* [PROBLEM] In the data that follows, find each line containing "bare" and copy it.

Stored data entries

- sinoite (Si2ON2), Si-site C (C_Si), Δμi = 0 for all elements, relative to the elemental phases: r2SCAN with HSE06 band edges (remark: not checked against measurements) formation energy (EF = Eg/2) 6.22 eV, most stable charge state with the Fermi level at midgap 0.00 e
- Rh single atom + V_S(top) + V_S(bottom), nearest pair, in free-standing 1T-HfS2 monolayer: HSE06+rVV10 on r2SCAN+rVV10 geometries (remark: the same calculation in r2SCAN+rVV10 missed its lab check) binding strength at the deepest site, measured from the isolated atom (positive if bound) 6.35 eV, transition-state energy relative to the isolated atom, for passage through the sheet -4.56 eV, most favorable site energy, adatom on the perfect sheet as reference -2.41 eV, energy change from an adatom on the pristine sheet to the transition state for crossing the sheet -0.62 eV
- SiO2 on strain-relaxed Si0.25Ge0.75(001), Si atom (bonded to 4 O at 1.61 to 1.64 Å; 1.4 Å into the amorphous SiO2 from the interface) in a stack: HSE06 (remark: one small model of the interface; the alloy is an ordered stand-in) IAO partial charge on Si in the ground state 1.80 e
- a Si dangling bond (backed by two N and one O) near the interface of Si4O5N2 on Si(001), 4.1 Å into the amorphous Si4O5N2 from interface 1, total charge 0, reaction: Si-H + HF → Si-F + H2: HISS (remark: one path at one site in one model; an end point may not be fully relaxed; more than one step, with one saddle converged; not checked against measurements) forward activation energy 1.19 eV
- SiH2I* → SiH2* + I* on Si-terminated TiSi(210) (b < c < a): harmonic transition-state theory on optB88-vdW//rev-vdW-DF2 (remark: the same calculation in rev-vdW-DF2 missed its lab check on barriers; the saddle has no imaginary mode on a rigid slab) base-10 logarithm of the forward reaction rate constant in s⁻¹ at 200 °C 11.4, base-10 logarithm of the forward reaction rate constant in s⁻¹ at 300 °C 11.5, base-10 logarithm of the forward reaction rate constant in s⁻¹ at 400 °C 11.6, log10 of the site-normalized backward rate constant in s⁻¹ at unit coverages, 300 °C 11.2
- bare W(110) slab, reaction SiMe3(NHSiMe3) → Si2C5H16N* + CH3* (SiMe3(NHSiMe3) = hexamethyldisilazane), slab cell with a surface area of 1.13 nm²: r2SCAN+rVV10 net Bader charge of the reacting C atom at the TS -0.84 e, net Bader charge of the reacting Si atom at the TS 2.76 e
- gas-phase dissociative ionization e⁻ + BH2(SiMe3) → BH2⁺ + SiMe3 + 2 e⁻: r2SCAN-D4//ωB97X-D3(BJ) (remark: not checked against measurements) thermochemical onset at 0 K 11.98 eV
- bare C54-TiSi2(001) slab, reaction MoCp2H2 → MoH(C5H5)2* + H* (MoCp2H2 = bis(cyclopentadienyl)dihydridomolybdenum), 1.57 nm² supercell, gas pressure 10 Pa: transition-state theory on optB88-vdW//r2SCAN+rVV10 (remark: r2SCAN+rVV10 missed its lab check on sticking probabilities; a higher saddle may lie on the way; a structure isn't fully relaxed; the slab has a lower form) lg(k_rev/s⁻¹), T = 250 °C 9.5
- reaction Si2H6* → SiH3SiH2* + H* on Si-terminated CoSi2(111) precovered with 3.6 CO per nm², lateral cell area: 1.12 nm²: optB88-vdW//rev-vdW-DF2 (remark: the same calculation in rev-vdW-DF2 missed its lab check on clean surfaces' barriers) activation barrier relative to the adsorbed reactant 0.64 eV, reverse activation energy relative to the separately adsorbed products 1.07 eV, TS energy vs. gas-phase reactant 0.13 eV
- polar orthorhombic (Pca21) ZrO2 with Ca on 3.12% of the cation sites and compensating vacancies on 1.56% of the O sites, (001) film at +3% biaxial strain, one quasi-random Zr31CaO63 cell, uniform polarization reversal with oxygen crossing the cation planes, through Pbcm: PBEsol (remark: the same calculation in r2SCAN+rVV10 missed its lab check; real films switch at far lower fields) intrinsic coercive field from the maximum slope of the switching path, forward 14.5 MV/cm, intrinsic Ec from the steepest slope of the path (backward) 14.4 MV/cm
- aqueous deprotonation with ligand loss [CoCl(H2O)5]⁺ → [CoCl(OH)(H2O)3] + H2O + H⁺: ωB97M-V/C-PCM//B3LYP-D4 with no outer waters and a literature proton hydration energy (remark: the same calculation in ωB97M-V/SMD missed its lab check) dissociation constant (pKa, 25 °C) 8.6
- a-In–Ga–Zn–O with cation ratio In:Ga:Zn = 3:1:1, O atom (bonded to 2 In, 1 Ga and 1 Zn; to 1 In, 1 Ga and 1 Zn without the defect; 2.74 Å from the defect) at an O vacancy (charge 0; the missing O was bonded to 2 In, 1 Ga and 1 Zn; nearest metals In at 1.4 Å, Ga at 1.7 Å, Zn at 2.5 Å, In at 2.5 Å and In at 3.7 Å): LAK on r2SCAN geometries (remark: such values missed their lab check; a learned potential made the glass; the sign means little, as η is near 1) ¹⁷O QCC (C_Q) 3.70 MHz
- the reaction Ru(MeCp)2(g) + 12 H2(g) → Ru(s) + 5/2 C2H4(g) + 7 CH4(g): optB88-vdW//rev-vdW-DF2 (remark: this method missed its lab check, putting depositions too far uphill) ΔE_elec of reaction -7.09 eV, Gibbs free energy change at 200 °C for gaseous reactants and products each at 1 bar -4.19 eV, Gibbs free energy change at 300 °C for gaseous reactants and products each at 1 bar -3.94 eV, Gibbs free energy change at 400 °C for gaseous reactants and products each at 1 bar -3.65 eV
- α-Al2O3 in R-3c, No. 167, Al-site Pd (Pd_Al), total magnetic moment 1 μB for q = 0 and 2 μB for q = -1: DD-r2SCAN (remark: such values missed their lab check) PL band width W(0 K) for electron capture by the 0 state 0.82 eV, photoluminescence linewidth at 0 K for recombination of a valence-band hole with the defect in charge state -1 0.70 eV
- AlN, interstitial N (N_i), charge +1, spin 1, about Cs symmetry, nucleus: Al with 4 N at 1.86 to 1.90 Å, 4.43 Å from the atom with the most spin, mean of 2 alike: HSE06 (remark: the isotropic part lacks core polarization) a_iso(²⁷Al) 2.72 MHz, ²⁷Al dipolar hyperfine coupling b (A∥ = a_iso + 2b) 0.49 MHz
- the reaction SiH2CH2CHCH2* → CH2CHCH2* + SiH2* on Ni-terminated δ-Ni2Si(100) (axes b < a < c): r2SCAN+rVV10//rev-vdW-DF2 (remark: not checked against measurements) reaction energy E_rxn, non-interacting separate adsorbates 0.45 eV
- the gas-phase dissociation SiCl3(OMe)⁺ → SiCl3⁺ + OCH3: ωB97M-V//ωB97X-D3(BJ) (remark: not checked against measurements) E_diss at 0 K 2.18 eV
- Si dangling bond (backed by two O and one Si) with added H near the interface of SiO2 on Si(110), 1.4 Å into the a-SiO2 from interface 1: HSE06 (remark: one site in one model; shallow levels aren't counted; a lower structure may be missing) thermodynamically stable charge state across the entire band gap of Si 0.00 e
- Rh(111) (clean surface), Cl atom (bonded to H, and to Rh of the surface) of intact adsorbed HCl, adsorbed at an areal density of 1.01/nm²: r2SCAN on r2SCAN+rVV10 geometries (remark: at best metastable, as a reacted form is lower) Q_Bader of Cl (ground state) -0.30 e, atoms-in-molecules (AIM) charge on Cl with the core vacancy present and its charge counted 0.09 e, Bader electrons gained by the adsorbate upon core-hole creation (overestimates the charge transfer) 0.59
- Cu adatom on a free-standing 1T-HfS2 monolayer containing a single top-layer S vacancy: r2SCAN+rVV10 (remark: this method missed its lab check) binding strength at the deepest site, measured from the isolated atom (positive if bound) 3.69 eV, transition-state energy relative to the isolated atom, for passage through the sheet -2.15 eV, most favorable site energy measured from bulk copper 0.45 eV, transition-state energy for passing through the sheet, relative to bulk Cu 1.98 eV, most favorable site energy, adatom on the perfect sheet as reference -0.79 eV, energy change from an adatom on the pristine sheet to the transition state for crossing the sheet 0.74 eV
- gaseous Te(tBu)2, name: bis(tert-butyl)tellurium: ωB97M-V//ωB97X-D3(BJ) ΔE_relax (cation, neutral geometry → cation geometry) -0.07 eV
- (0001)-oriented β-Si3N4 with 6.0 NH2 and 6.0 NH surface species per nm², band of the rock of CH3 bonded to Si (the 2nd highest in wavenumber of 3 such; one mode per cell) at the reacting site after the step N-H* + SiMe3Cl → N-SiMe2Cl* + CH4, A_cell = 1.5 nm²: HSE06-D3(BJ) (remark: such values missed their lab check in r2SCAN+rVV10; the product may have lower forms) vibrational frequency in the harmonic approximation 767 cm⁻¹
- β-ZrF4(100) slab, reaction Zr* + 4 F* + 2 Hdmae(g) → Zr vacancy + ZrF2(dmae)2(g) + 2 HF(g) (dmae = 2-dimethylaminoethoxide) at a top Zr atom (originally bonded to 6 F), A = 1.54 nm² per surface cell: RPBE//r2SCAN+rVV10 (remark: r2SCAN+rVV10 missed its lab check on which materials etch) overall reaction energy, normalized per atom removed 1.40 eV
- O vacancy near the interface of amorphous HfO2 on monolayer MoS2, 1.1 Å into the a-HfO2 from interface 1: HISS (remark: one site in one model; shallow levels aren't counted; the defect moves or rebonds away from this site; a lower structure may be missing) equilibrium defect charge for any Fermi-level position within the band gap of monolayer MoS2 2 e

* [RESULT]
- bare W(110) slab, reaction SiMe3(NHSiMe3) → Si2C5H16N* + CH3* (SiMe3(NHSiMe3) = hexamethyldisilazane), slab cell with a surface area of 1.13 nm²: r2SCAN+rVV10 net Bader charge of the reacting C atom at the TS -0.84 e, net Bader charge of the reacting Si atom at the TS 2.76 e
- bare C54-TiSi2(001) slab, reaction MoCp2H2 → MoH(C5H5)2* + H* (MoCp2H2 = bis(cyclopentadienyl)dihydridomolybdenum), 1.57 nm² supercell, gas pressure 10 Pa: transition-state theory on optB88-vdW//r2SCAN+rVV10 (remark: r2SCAN+rVV10 missed its lab check on sticking probabilities; a higher saddle may lie on the way; a structure isn't fully relaxed; the slab has a lower form) lg(k_rev/s⁻¹), T = 250 °C 9.5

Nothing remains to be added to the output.